▶ EXERCISE GOAL
When a line below holds the string "potential", show that line.

▶ DATA FOR ANALYSIS

compound; symmetry; case; method; remark; highest-frequency Γ mode without LO–TO splitting [cm-1]
LiScF4; R-3m; -; SevenNet-0 (machine-learned potential); without LO-TO splitting; 470
cadmium(II) iodide; -; 2D form; SCAN; "doubtful: the result may have an error that comes from the set-up or the analysis; without LO-TO splitting"; 122
HfZr3S8; P-4m2; -; MACE-MPA-0 (machine-learned potential); without LO-TO splitting; 330
TaWS4; -; sheet, +1.5% biaxial strain in its plane; PBEsol; without LO-TO splitting; 395
Ba2HfPbO6; No. 123; -; PET-MAD-S 1.6+D3(BJ) (machine-learned potential); without LO-TO splitting; 709
rock-salt LaSb; Fm-3m; -; RPBE; without LO-TO splitting; 112
Sr2Pt5Mg5; No. 38; -; PET-OMAD-S (machine-learned potential); without LO-TO splitting; 382
CdZnTe2; No. 156; +1.5% uniaxial strain parallel to [11-20]; PBEsol; without LO-TO splitting; 175
Mg2PCl; R3m; +2.4% biaxial strain in the (0001) plane; PBE; without LO-TO splitting; 385
titanium orthosilicate; No. 65; -0.75% biaxial strain parallel to (010); rigid-ion Morse (force field); without LO-TO splitting; 966
CaAu2Si2; No. 139; -; SevenNet-l3i5 (machine-learned potential); without LO-TO splitting; 436
cubic perovskite lanthanum aluminum oxide; -; -1% uniaxial strain parallel to [110]; PBE; without LO-TO splitting; 658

▶ ANSWER TO THE EXERCISE
LiScF4; R-3m; -; SevenNet-0 (machine-learned potential); without LO-TO splitting; 470
HfZr3S8; P-4m2; -; MACE-MPA-0 (machine-learned potential); without LO-TO splitting; 330
Ba2HfPbO6; No. 123; -; PET-MAD-S 1.6+D3(BJ) (machine-learned potential); without LO-TO splitting; 709
Sr2Pt5Mg5; No. 38; -; PET-OMAD-S (machine-learned potential); without LO-TO splitting; 382
CaAu2Si2; No. 139; -; SevenNet-l3i5 (machine-learned potential); without LO-TO splitting; 436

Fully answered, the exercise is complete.